[PROBLEM DETAILS] The entries below hold a line with "Answer: Gibbs energy" and a line with "Answer: conduction band discontinuity (Ta0.9Si0.1O2.45". Return those lines and all that lie between them, exactly and only.

[TASK INPUTS]
"""
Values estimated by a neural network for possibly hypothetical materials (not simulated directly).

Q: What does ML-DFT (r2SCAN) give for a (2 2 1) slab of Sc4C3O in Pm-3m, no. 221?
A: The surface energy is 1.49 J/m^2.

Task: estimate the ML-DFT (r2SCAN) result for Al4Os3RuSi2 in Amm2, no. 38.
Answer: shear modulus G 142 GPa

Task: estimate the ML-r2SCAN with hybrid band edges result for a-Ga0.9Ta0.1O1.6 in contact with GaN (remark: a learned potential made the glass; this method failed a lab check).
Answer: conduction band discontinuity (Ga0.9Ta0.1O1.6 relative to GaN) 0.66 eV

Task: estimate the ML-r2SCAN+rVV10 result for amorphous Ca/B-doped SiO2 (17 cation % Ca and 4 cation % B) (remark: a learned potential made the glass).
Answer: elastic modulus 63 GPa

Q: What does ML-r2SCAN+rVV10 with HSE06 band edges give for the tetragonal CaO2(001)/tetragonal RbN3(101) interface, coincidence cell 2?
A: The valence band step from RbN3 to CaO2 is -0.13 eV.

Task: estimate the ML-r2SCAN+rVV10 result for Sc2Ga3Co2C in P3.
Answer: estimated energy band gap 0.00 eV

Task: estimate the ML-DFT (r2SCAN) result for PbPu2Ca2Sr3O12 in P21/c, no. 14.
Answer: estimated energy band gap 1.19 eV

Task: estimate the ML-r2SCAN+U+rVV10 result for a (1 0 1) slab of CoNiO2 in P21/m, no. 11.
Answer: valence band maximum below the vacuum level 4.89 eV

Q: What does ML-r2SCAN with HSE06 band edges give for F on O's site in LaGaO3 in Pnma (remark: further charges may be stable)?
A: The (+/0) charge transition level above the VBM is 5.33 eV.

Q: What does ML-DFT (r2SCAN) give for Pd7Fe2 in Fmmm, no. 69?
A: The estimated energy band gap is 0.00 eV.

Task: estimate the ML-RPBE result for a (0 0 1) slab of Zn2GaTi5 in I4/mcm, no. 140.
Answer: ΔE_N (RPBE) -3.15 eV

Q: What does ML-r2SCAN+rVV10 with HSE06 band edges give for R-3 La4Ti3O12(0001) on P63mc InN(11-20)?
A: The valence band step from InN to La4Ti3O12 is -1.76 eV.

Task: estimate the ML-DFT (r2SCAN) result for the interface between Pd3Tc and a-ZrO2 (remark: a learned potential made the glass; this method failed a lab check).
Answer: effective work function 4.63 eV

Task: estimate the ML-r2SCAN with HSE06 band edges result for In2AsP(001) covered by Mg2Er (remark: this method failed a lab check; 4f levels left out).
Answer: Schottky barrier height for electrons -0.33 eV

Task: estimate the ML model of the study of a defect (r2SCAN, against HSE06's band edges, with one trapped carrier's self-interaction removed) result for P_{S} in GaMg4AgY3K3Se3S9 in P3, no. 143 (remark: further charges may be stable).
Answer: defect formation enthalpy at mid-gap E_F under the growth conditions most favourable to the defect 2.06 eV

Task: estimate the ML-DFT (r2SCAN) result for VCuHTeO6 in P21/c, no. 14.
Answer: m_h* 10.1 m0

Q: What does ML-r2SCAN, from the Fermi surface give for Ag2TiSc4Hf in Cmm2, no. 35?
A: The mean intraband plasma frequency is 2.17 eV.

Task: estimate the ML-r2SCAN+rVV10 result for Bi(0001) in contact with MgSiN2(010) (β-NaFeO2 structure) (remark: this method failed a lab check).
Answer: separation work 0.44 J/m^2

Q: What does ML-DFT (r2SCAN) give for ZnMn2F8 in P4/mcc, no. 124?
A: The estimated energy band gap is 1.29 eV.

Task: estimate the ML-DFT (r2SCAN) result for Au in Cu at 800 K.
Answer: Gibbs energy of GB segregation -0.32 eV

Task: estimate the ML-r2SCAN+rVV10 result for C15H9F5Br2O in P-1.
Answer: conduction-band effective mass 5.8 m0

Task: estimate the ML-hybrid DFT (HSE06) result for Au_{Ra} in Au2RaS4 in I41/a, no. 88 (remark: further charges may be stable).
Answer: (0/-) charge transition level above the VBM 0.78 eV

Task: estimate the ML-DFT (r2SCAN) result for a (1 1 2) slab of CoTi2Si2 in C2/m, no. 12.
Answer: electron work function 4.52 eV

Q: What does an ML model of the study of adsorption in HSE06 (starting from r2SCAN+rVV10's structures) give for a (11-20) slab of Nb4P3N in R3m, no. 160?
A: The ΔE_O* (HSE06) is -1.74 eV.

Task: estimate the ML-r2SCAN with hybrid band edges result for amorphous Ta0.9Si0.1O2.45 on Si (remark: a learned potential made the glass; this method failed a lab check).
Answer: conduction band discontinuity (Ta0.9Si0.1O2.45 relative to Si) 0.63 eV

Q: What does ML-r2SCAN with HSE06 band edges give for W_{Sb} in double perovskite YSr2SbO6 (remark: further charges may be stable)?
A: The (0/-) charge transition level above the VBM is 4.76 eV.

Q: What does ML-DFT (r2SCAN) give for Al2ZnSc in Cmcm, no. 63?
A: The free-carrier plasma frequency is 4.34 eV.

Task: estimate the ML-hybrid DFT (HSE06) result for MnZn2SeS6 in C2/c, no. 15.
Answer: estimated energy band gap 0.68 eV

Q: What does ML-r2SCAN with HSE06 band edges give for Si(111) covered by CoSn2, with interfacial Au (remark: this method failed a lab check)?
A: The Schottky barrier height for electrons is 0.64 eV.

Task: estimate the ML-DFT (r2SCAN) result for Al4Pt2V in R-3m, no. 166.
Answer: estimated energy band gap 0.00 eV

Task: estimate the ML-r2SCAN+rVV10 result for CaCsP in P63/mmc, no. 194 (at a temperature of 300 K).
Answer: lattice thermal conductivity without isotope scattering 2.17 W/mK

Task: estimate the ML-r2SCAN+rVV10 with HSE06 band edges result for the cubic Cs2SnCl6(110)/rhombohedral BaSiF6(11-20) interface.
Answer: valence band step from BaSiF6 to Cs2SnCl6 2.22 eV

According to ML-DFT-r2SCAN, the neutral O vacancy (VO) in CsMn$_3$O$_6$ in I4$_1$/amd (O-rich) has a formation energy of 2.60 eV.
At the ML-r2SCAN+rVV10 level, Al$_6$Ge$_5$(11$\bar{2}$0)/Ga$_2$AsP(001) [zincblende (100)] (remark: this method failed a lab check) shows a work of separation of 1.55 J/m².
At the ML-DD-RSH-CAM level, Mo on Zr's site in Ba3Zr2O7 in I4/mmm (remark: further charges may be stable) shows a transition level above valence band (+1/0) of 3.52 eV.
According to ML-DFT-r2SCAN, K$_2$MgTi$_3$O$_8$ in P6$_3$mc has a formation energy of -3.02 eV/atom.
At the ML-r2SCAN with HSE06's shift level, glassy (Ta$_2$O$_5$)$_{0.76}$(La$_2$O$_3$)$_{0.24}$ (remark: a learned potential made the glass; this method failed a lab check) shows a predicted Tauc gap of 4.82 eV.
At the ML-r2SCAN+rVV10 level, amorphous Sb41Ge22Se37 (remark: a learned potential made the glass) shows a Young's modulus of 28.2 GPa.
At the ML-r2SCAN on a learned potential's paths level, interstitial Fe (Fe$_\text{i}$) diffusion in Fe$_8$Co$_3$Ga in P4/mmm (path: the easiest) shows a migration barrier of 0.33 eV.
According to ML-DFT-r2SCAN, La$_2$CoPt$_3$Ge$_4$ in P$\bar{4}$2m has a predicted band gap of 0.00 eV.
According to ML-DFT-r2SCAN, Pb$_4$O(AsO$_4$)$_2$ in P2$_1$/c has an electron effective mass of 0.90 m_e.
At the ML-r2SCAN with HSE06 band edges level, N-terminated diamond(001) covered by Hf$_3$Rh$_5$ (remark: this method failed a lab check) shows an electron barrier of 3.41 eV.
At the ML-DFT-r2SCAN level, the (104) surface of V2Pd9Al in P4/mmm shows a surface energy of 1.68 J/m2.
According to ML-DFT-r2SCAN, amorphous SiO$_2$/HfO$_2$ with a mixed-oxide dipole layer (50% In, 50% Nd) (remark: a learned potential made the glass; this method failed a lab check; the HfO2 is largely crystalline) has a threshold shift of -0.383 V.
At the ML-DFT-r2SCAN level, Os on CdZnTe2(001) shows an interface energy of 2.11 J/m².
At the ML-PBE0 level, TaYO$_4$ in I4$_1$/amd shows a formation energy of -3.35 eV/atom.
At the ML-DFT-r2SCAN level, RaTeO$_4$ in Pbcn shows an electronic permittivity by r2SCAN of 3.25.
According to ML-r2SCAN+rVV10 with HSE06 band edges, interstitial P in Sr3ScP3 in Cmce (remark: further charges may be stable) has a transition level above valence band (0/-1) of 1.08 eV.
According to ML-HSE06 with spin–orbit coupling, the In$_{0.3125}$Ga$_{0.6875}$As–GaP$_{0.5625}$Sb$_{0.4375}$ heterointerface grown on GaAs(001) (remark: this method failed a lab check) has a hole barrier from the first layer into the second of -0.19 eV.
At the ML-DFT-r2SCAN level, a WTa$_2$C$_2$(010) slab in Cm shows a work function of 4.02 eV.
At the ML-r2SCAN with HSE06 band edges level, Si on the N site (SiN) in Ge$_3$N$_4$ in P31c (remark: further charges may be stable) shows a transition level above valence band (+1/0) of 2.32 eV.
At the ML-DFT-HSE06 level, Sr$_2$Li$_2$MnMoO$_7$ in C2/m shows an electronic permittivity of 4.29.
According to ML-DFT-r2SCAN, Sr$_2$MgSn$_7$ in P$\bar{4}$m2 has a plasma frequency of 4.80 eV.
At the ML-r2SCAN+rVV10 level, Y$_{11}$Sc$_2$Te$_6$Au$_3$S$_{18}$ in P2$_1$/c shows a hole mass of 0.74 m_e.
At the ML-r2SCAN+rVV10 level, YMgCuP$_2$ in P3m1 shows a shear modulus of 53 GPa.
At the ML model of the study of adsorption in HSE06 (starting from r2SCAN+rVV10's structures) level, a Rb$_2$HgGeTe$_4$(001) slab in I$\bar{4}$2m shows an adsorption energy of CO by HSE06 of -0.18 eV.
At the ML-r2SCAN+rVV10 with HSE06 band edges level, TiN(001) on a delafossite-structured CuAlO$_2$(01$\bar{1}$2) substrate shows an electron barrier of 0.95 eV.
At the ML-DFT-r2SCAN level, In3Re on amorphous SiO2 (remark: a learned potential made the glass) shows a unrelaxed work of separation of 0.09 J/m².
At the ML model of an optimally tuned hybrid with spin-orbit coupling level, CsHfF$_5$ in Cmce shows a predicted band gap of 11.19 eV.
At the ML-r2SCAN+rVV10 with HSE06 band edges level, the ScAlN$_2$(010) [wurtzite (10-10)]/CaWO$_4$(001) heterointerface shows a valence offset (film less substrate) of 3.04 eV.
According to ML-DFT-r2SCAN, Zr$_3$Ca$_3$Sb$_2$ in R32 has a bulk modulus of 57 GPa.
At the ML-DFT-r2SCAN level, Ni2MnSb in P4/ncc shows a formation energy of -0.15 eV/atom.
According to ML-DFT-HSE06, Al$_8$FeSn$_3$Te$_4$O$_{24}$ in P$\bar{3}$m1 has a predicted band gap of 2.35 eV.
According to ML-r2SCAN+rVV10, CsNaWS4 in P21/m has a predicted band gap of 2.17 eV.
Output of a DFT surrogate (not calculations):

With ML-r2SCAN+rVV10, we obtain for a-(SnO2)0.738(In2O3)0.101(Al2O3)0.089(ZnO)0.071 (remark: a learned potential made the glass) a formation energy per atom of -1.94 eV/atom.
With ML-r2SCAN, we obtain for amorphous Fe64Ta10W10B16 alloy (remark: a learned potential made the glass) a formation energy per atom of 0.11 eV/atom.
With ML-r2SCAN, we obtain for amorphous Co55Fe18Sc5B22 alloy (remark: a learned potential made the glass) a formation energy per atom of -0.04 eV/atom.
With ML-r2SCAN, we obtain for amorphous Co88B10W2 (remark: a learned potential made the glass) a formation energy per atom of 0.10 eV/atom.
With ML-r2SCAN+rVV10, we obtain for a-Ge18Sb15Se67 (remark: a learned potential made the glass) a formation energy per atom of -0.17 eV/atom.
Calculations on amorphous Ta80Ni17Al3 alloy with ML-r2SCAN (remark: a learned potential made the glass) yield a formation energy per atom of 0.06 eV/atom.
"""
[YOUR RESPONSE]
Answer: Gibbs energy of GB segregation -0.32 eV

Task: estimate the ML-r2SCAN+rVV10 result for C15H9F5Br2O in P-1.
Answer: conduction-band effective mass 5.8 m0

Task: estimate the ML-hybrid DFT (HSE06) result for Au_{Ra} in Au2RaS4 in I41/a, no. 88 (remark: further charges may be stable).
Answer: (0/-) charge transition level above the VBM 0.78 eV

Task: estimate the ML-DFT (r2SCAN) result for a (1 1 2) slab of CoTi2Si2 in C2/m, no. 12.
Answer: electron work function 4.52 eV

Q: What does an ML model of the study of adsorption in HSE06 (starting from r2SCAN+rVV10's structures) give for a (11-20) slab of Nb4P3N in R3m, no. 160?
A: The ΔE_O* (HSE06) is -1.74 eV.

Task: estimate the ML-r2SCAN with hybrid band edges result for amorphous Ta0.9Si0.1O2.45 on Si (remark: a learned potential made the glass; this method failed a lab check).
Answer: conduction band discontinuity (Ta0.9Si0.1O2.45 relative to Si) 0.63 eV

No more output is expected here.